→ REQUIREMENT: Extract, without alteration, each line from the start of the listing to the line bearing "Be 1.08 0.725 13.475".

→ RECORDS TO USE:
Be 1.861 1.827 9.079
Be 7.363 9.443 9.269
Be 8.66 0.861 9.481
Be 7.07 4.048 9.529
Be 8.758 7.728 9.491
Al 2.768 8.031 9.573
Be 5.062 9.05 9.582
Be 2.606 3.938 9.763
Be 6.652 7.524 9.814
Be 2.922 0.042 10.019
Be 3.738 2.107 10.135
Be 5.77 5.618 10.229
Be 3.651 5.741 10.293
Be 10.105 2.431 10.468
Be 9.06 4.259 10.493
Be 7.815 5.902 10.47
Be 1.537 6.08 10.491
Al 0.505 0.259 10.553
Be 4.96 0.344 10.571
Be 7.985 2.476 10.561
Be 9.929 6.209 10.595
Be 0.004 8.352 10.676
Be 5.858 2.307 10.794
Be 8.762 9.753 10.808
Be 7.091 0.543 10.894
Be 4.863 7.41 10.869
Be 4.594 3.959 10.981
Be 1.705 2.419 11.189
Be 0.47 4.294 11.386
Be 6.261 9.085 11.39
Be 6.909 4.101 11.647
Be 3.991 9.168 11.662
Be 9.097 1.051 11.879
Be 2.888 7.174 11.942
Al 8.515 7.81 11.884
Be 6.496 6.589 11.965
Be 1.787 9.244 12.021
Al 2.703 4.661 12.185
Al 3.236 1.001 12.28
Be 9.118 3.139 12.33
Be 5.615 0.677 12.516
Be 7.257 2.001 12.488
Be 10.15 9.566 12.487
Be 0.408 7.433 12.581
Al 8.984 5.453 12.759
Be 5.316 3.057 12.861
Be 4.828 7.368 12.98
Be 7.787 10.335 13.059
Be 1.049 3.062 13.371
Be 1.08 0.725 13.475
Be 7.511 3.67 13.739
Be 3.132 8.375 13.693
Be 8.665 1.872 14.041
Al 5.553 5.202 13.958
Al 0.857 5.542 13.976
Be 3.192 6.261 14.178
Al 7.152 7.286 14.181
Be 9.457 8.303 14.162
Be 0.962 9.149 14.217
Al 5.555 9.489 14.201
Be 9.688 10.47 14.417
Be 9.571 3.829 14.545
Al 3.354 3.822 14.595
Al 6.293 1.617 14.704
Al 3.119 10.485 14.789
Be 0.019 1.946 15.067
Be 4.788 7.385 15.113
Be 7.932 9.426 15.223
Be 7.981 5.162 15.256
Be 2.061 1.95 15.353
Be 7.729 3.138 15.778
Be 0.965 3.698 15.789
Be 0.895 0.186 15.884
Be 1.93 5.613 16.039
Al 2.376 8.034 15.96
Be 10.155 5.284 16.116
Be 10.156 8.966 16.139
Be 6.242 6.196 16.244
Be 6.38 8.347 16.238
Be 4.064 5.54 16.3
Al 8.683 7.158 16.257
Be 4.503 9.306 16.337
Al 8.631 1.052 16.429
Be 6.357 10.425 16.508
Al 5.305 3.17 16.83
Be 9.569 3.407 16.926
Be 2.823 3.547 16.926
Be 0.98 1.948 17.224
Al 3.778 0.952 17.303
Be 0.52 6.858 17.295
Be 4.673 7.416 17.382
Be 7.938 9.466 17.588
Al 7.371 4.51 17.694
Be 0.961 4.694 17.779
Be 2.585 6.695 17.887
Be 3.317 9.045 18.07
Be 5.688 9.233 18.109
Al 10.132 10.394 18.229
Be 1.852 0.094 18.267
Be 5.088 5.214 18.255
Be 9.529 8.074 18.253
Be 1.221 8.571 18.297
Al 7.088 7.176 18.429
Al 9.446 5.603 18.652
O 4.71 4.619 19.712
Al 1.165 6.498 19.868
O 2.234 3.172 20.477
O 7.023 3.282 20.743
Si 3.312 4.379 20.762
O 2.5 5.732 20.802
O 9.9 3.309 20.859
Si 5.804 4.348 21.01
O 0.718 1.087 21.204
Si 0.893 2.696 21.277
Si 8.442 2.763 21.439
O 8.599 1.142 21.466
O 6.402 5.754 21.506
O 8.67 7.051 21.461
Si 10.208 7.668 21.585
O 9.944 9.306 21.593
O 4.467 3.925 21.884
Si 9.963 0.353 21.961
Si 7.419 6.673 22.389
O 1.168 3.059 22.829
O 8.299 3.31 22.935
O 6.691 8.029 22.904
O 0.141 7.32 23.141
O 10.131 0.64 23.553
O 2.256 5.266 23.656
O 7.882 5.816 23.675
Si 1.174 4.118 24.027
Si 8.568 4.408 24.07
O 3.276 7.625 24.241
O 4.899 9.678 24.249
O 10.153 4.618 24.276
Si 6.278 8.755 24.28
Si 0.312 7.772 24.673
O 0.999 9.248 24.716
Si 2.659 6.266 24.856
Si 0.256 0.159 24.966
O 7.467 9.569 24.963
Si 4.191 8.537 25.205
O 1.77 3.598 25.427
O 7.839 3.82 25.365
O 5.63 7.722 25.386
O 9.389 7.868 25.45
O 1.246 6.745 25.507
O 1.257 1.163 25.687
O 3.7 5.67 25.929
Si 8.606 9.168 26.022
O 9.572 10.45 26.042
Si 1.424 2.503 26.552

Al 1.403 2.484 16.111
O 0.723 4.246 16.1
Al 8.637 6.503 16.056
Al 9.85 8.991 16.138
Al 2.39 5.084 16.223
O 7.935 0.308 16.343
O 2.349 1.027 16.311
Al 4.654 2.719 16.425
O 8.18 8.253 16.362
O 0.515 9.678 16.379
O 10.609 1.863 16.502
O 5.842 4.059 16.569
Al 9.876 3.565 16.713
O 5.521 9.688 16.85
Al 6.532 8.194 16.973
O 8.961 5.129 17.143
O 8.133 2.804 17.265
O 6.682 6.355 17.325
O 3.939 7.632 17.32
Al 7.315 4.323 17.574
O 2.759 10.161 17.674
Al 7.959 1.18 17.88
O 2.552 5.194 17.949
Al 4.183 9.264 17.91
O 4.332 1.986 17.957
O 1.59 2.591 18.072
Al 1.013 9.587 18.093
Al 2.674 1.053 18.176
Al 2.748 6.869 18.426
O 10.357 3.507 18.526
O 10.192 9.097 18.523
O 6.486 0.519 18.611
O 1.395 7.956 18.594
Al 10.934 1.785 18.699
Al 1.175 4.29 18.734
O 6.755 8.452 18.739
O 0.918 0.21 18.842
O 9.374 0.83 18.836
O 0.14 5.742 18.893
Al 9.479 5.041 19.241
Al 7.225 6.748 19.182
O 7.477 4.743 19.293
O 8.964 6.823 19.318
Al 10.714 7.432 19.287
Al 5.147 1.503 19.501
O 4.567 9.315 19.667
Al 9.501 10.28 19.678
Al 6.393 9.925 19.829
O 3.392 0.866 19.886
O 3.474 6.732 20.018
O 1.888 4.244 20.411
O 5.961 6.362 20.366
O 0.494 1.916 20.469
O 6.029 2.788 20.466
O 8.01 10.155 20.517
Al 0.995 0.191 20.748
Al 6.16 4.602 20.816
Al 4.869 7.739 20.807
O 5.611 0.334 20.883
O 2.085 9.759 20.861
O 9.786 4.708 20.959
O 0.127 7.47 21.013
Al 3.78 10.451 20.983
Al 2.966 5.468 21.134
O 10.472 10.349 21.097
Al 1.311 2.988 21.537
O 6.232 8.761 21.476
O 4.398 4.548 21.662
Al 6.629 1.647 21.845
Al 0.072 5.784 21.848
Al 1.677 8.178 21.8
O 3.628 8.276 22.038
O 1.838 6.292 22.209
Al 7.613 9.612 22.162
O 8.289 2.338 22.27
O 7.206 4.849 22.309
Al 8.892 4.192 22.415
O 2.706 2.449 22.538
O 1.013 0.474 22.555
O 0.438 3.98 22.666
O 3.895 10.945 22.776
Al 4.16 3.353 22.947
Al 10.622 10.241 22.897
O 7.009 0.1 23.026
O 9.082 9.079 23.013
O 5.624 2.379 23.147
O 9.79 5.936 23.11
Al 2.486 0.843 23.335
O 0.785 8.864 23.296
O 5.036 6.454 23.578
Al 6.589 5.767 23.707
Al 4.153 7.923 23.665
Al 9.286 7.459 23.781
Al 5.372 10.843 23.772
Al 8.722 1.721 23.892
O 10.018 0.536 24.208
O 9.331 3.539 24.23
O 7.585 7.171 24.206
O 5.367 9.135 24.266
Al 0.114 3.944 24.36
O 4.077 3.478 24.712
O 2.844 8.068 24.808
O 2.159 0.514 24.992
Al 5.731 2.645 25.035
Al 1.054 8.4 25.031
O 6.701 4.617 25.096
O 7.515 1.956 25.198
O 1.018 5.161 25.231
O 10.279 7.662 25.244
Al 6.56 8.227 25.208
O 5.215 0.813 25.269
O 0.623 2.585 25.363
Al 0.455 0.75 25.515

N 6.535 9.264 8.356
Y 3.268 7.821 8.632
Y 1.645 0.433 8.874
Y 4.89 0.433 8.874
N 3.268 5.33 8.985
N 4.906 12.318 9.092
N 8.165 12.318 9.092
Zr 6.535 3.094 9.533
W 3.268 11.304 9.474
N 6.535 4.959 9.557
W 6.535 8.773 10.071
N 4.872 7.807 10.208
N 8.199 7.807 10.208
N 3.268 0.677 10.299
N 6.535 0.625 10.383
Y 1.652 5.56 10.815
Y 4.883 5.56 10.815
Y 6.535 12.61 10.823
N 1.725 3.118 11.241
N 4.81 3.118 11.241
N 6.535 10.328 11.19
N 3.268 10.543 11.209
W 6.535 10.353 16.363
N 6.535 2.052 16.564
N 4.944 9.417 16.693
N 8.126 9.417 16.693
N 3.268 2.508 16.973
Y 4.955 7.123 17.262
Y 8.115 7.123 17.262
N 3.268 11.813 17.541
N 6.535 11.804 17.454
N 1.503 4.955 17.739
N 5.032 4.955 17.739
W 3.268 4.16 17.883
W 6.535 1.332 18.409
N 3.268 7.673 18.481
Zr 3.268 9.571 18.51
Y 4.948 12.324 18.771
Y 8.122 12.324 18.771
N 1.476 0.279 18.904
N 5.059 0.279 18.904
N 6.535 7.477 19.035
Y 3.268 1.513 19.102
Y 6.535 4.856 19.377
N 6.535 2.691 19.543
N 3.268 3.652 19.569
W 6.535 9.158 19.823
N 4.994 10.18 19.753
N 8.077 10.18 19.753

A (11-23) slab (64 N, 16 W, 28 Y and 4 Zr atoms, net moment 2 μB), relaxed in r2SCAN with the first 40 atoms held:
112
Lattice="11.3192 0 0 -1.8865 11.1086 0 0 0 27.693" pbc="T T F"
N 6.554 3.913 11.616
Y 2.842 5.235 11.913
Y 1.91 10.74 11.919
Y 8.501 5.223 11.952
N -0.098 0.923 12.316
N -0.905 6.627 12.294
N 5.66 1.055 12.357
N 4.754 6.589 12.42
W 9.433 1.525 12.502
Y 1.887 2.19 12.706
W 5.66 2.856 12.911
N 8.451 8.9 12.993
N 9.433 3.325 13.056
N 3.871 3.458 13.097
N 2.792 8.862 13.119
Y -0.024 4.749 13.494
Y -0.955 10.254 13.5
Y 4.704 10.266 13.461
N 8.538 0.467 13.797
N 1.887 6.055 13.896
N 7.47 6.128 13.918
N 2.879 0.417 13.959
W 5.66 6.688 14.091
Zr 9.433 7.264 14.268
W 1.886 7.84 14.445
N 6.554 3.002 14.577
N 0.076 8.4 14.618
N 5.66 8.473 14.64
N 0.894 2.952 14.739
Y 8.501 4.274 15.036

Ge 8.99 1.849 0.708
Ge 6.098 6.862 0.704
Ge 11.896 6.871 0.708
N 7.429 0.91 1.044
N 1.537 0.888 1.106
N 4.502 5.992 1.063
N 4.494 0.871 1.429
N 3 3.46 1.426
N 5.996 3.464 1.415
N 8.992 3.486 1.436
N 7.508 6.05 1.448
N 10.484 6.055 1.447
Ge 2.966 1.714 2.03
Ge 6.026 1.717 2.02
Ge 4.498 4.361 2.022
Ge 7.47 4.314 2.087
Ge 10.515 4.316 2.083
Ge 8.994 6.952 2.084
Ge 13.477 7.781 2.979
N 2.937 1.696 3.892
N 6.039 1.696 3.887
N 7.493 4.325 3.931
N 10.468 4.326 3.929
N 4.488 4.381 3.887
N 8.982 6.904 3.928
N 8.981 1.624 4.058
N 5.896 6.966 4.055
N 12.066 6.967 4.065
W 4.48 2.585 5.085
W 7.49 2.572 5.148
W 10.455 2.573 5.146
W 5.974 5.199 5.147
W 8.977 5.183 5.134
W 11.973 5.201 5.145
W 7.457 7.763 5.144
W 10.491 7.764 5.145
W 13.47 7.775 5.43
N 2.998 1.73 6.31
N 5.972 1.732 6.312
N 4.486 4.305 6.313
N 7.491 4.325 6.334
N 10.473 4.322 6.334
N 8.979 6.91 6.335
N 8.979 1.785 6.465
N 6.036 6.883 6.464
N 11.922 6.883 6.466
Ge 2.996 1.732 8.198
Ge 5.994 1.732 8.2
Ge 4.496 4.327 8.2
Ge 7.499 4.332 8.221
Ge 10.481 4.332 8.222
Ge 8.99 6.914 8.222
Ge 8.99 1.751 8.334
Ge 6.009 6.913 8.333
Ge 11.972 6.914 8.335
N 4.495 0.868 8.785
N 2.997 3.461 8.785
N 5.994 3.462 8.786
N 1.519 0.878 8.862
N 7.473 0.879 8.86
N 8.99 3.493 8.871
N 4.496 6.034 8.86
N 7.518 6.042 8.87
N 10.462 6.043 8.869
N 3.002 1.732 11.391
N 5.992 1.732 11.391
N 8.991 1.73 11.389
N 4.497 4.321 11.391
N 7.49 4.323 11.398
N 10.493 4.323 11.399
N 5.996 6.919 11.389
N 8.992 6.924 11.399
N 11.988 6.919 11.39
Ge 1.504 0.866 11.965
Ge 4.497 0.867 11.974
Ge 7.49 0.867 11.966
Ge 3.001 3.459 11.974
Ge 5.994 3.459 11.973
Ge 8.991 3.462 11.968
Ge 4.497 6.05 11.965
Ge 7.495 6.053 11.968
Ge 10.488 6.054 11.969
N 1.512 0.875 13.847
N 7.5 0.875 13.848
N 4.506 6.06 13.847
N 4.506 0.872 13.855
N 3.007 3.468 13.855
N 6.004 3.467 13.855
N 9 3.47 13.855
N 7.504 6.06 13.854
N 10.497 6.061 13.856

→ TASK OUTPUT:
Be 1.861 1.827 9.079
Be 7.363 9.443 9.269
Be 8.66 0.861 9.481
Be 7.07 4.048 9.529
Be 8.758 7.728 9.491
Al 2.768 8.031 9.573
Be 5.062 9.05 9.582
Be 2.606 3.938 9.763
Be 6.652 7.524 9.814
Be 2.922 0.042 10.019
Be 3.738 2.107 10.135
Be 5.77 5.618 10.229
Be 3.651 5.741 10.293
Be 10.105 2.431 10.468
Be 9.06 4.259 10.493
Be 7.815 5.902 10.47
Be 1.537 6.08 10.491
Al 0.505 0.259 10.553
Be 4.96 0.344 10.571
Be 7.985 2.476 10.561
Be 9.929 6.209 10.595
Be 0.004 8.352 10.676
Be 5.858 2.307 10.794
Be 8.762 9.753 10.808
Be 7.091 0.543 10.894
Be 4.863 7.41 10.869
Be 4.594 3.959 10.981
Be 1.705 2.419 11.189
Be 0.47 4.294 11.386
Be 6.261 9.085 11.39
Be 6.909 4.101 11.647
Be 3.991 9.168 11.662
Be 9.097 1.051 11.879
Be 2.888 7.174 11.942
Al 8.515 7.81 11.884
Be 6.496 6.589 11.965
Be 1.787 9.244 12.021
Al 2.703 4.661 12.185
Al 3.236 1.001 12.28
Be 9.118 3.139 12.33
Be 5.615 0.677 12.516
Be 7.257 2.001 12.488
Be 10.15 9.566 12.487
Be 0.408 7.433 12.581
Al 8.984 5.453 12.759
Be 5.316 3.057 12.861
Be 4.828 7.368 12.98
Be 7.787 10.335 13.059
Be 1.049 3.062 13.371
Be 1.08 0.725 13.475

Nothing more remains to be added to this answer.